-- WHAT TO PRODUCE --
The string "imag" appears in some lines of the entries that follow; copy each such line.

RECORD EXCERPTS START

Computed values

BaSrSnO4 in Cmc21; DFT-LDA (remark: doubtful: it includes the strain energy of another functional's geometry); mixing enthalpy with respect to Cmce Sr2SnO4 and Cmce Ba2SnO4: 17.90 meV per atom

{"formula": "Sn2S3Se", "sg": "P-1", "case": "-0.8% biaxial strain parallel to (100)", "xc": "PBE0", "calculated minimum vertical band gap [eV]": 2.349}
{"formula": "Y2Ru4Ge2AsP", "sg": "Amm2", "xc": "PET-OMAD-S (machine-learned potential)", "ΔE_f [eV per atom]": -0.83}
{"formula": "SnGe", "sg": "P3m1", "case": "-0.75% biaxial strain parallel to (11-20)", "xc": "MACE-MPA-0+D3(BJ) (machine-learned potential)", "min. optical phonon freq. at Γ (imag. as negative) [cm-1]": 35.51}
{"formula": "BeCu2SnSeS3", "sg": "P1", "case": "at 5 GPa", "xc": "r²SCAN", "min. optical phonon freq. at Γ (imag. as negative) [cm-1]": 71.03}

RECORD EXCERPTS END

-- OUTPUT OF THE EXERCISE --
{"formula": "SnGe", "sg": "P3m1", "case": "-0.75% biaxial strain parallel to (11-20)", "xc": "MACE-MPA-0+D3(BJ) (machine-learned potential)", "min. optical phonon freq. at Γ (imag. as negative) [cm-1]": 35.51}
{"formula": "BeCu2SnSeS3", "sg": "P1", "case": "at 5 GPa", "xc": "r²SCAN", "min. optical phonon freq. at Γ (imag. as negative) [cm-1]": 71.03}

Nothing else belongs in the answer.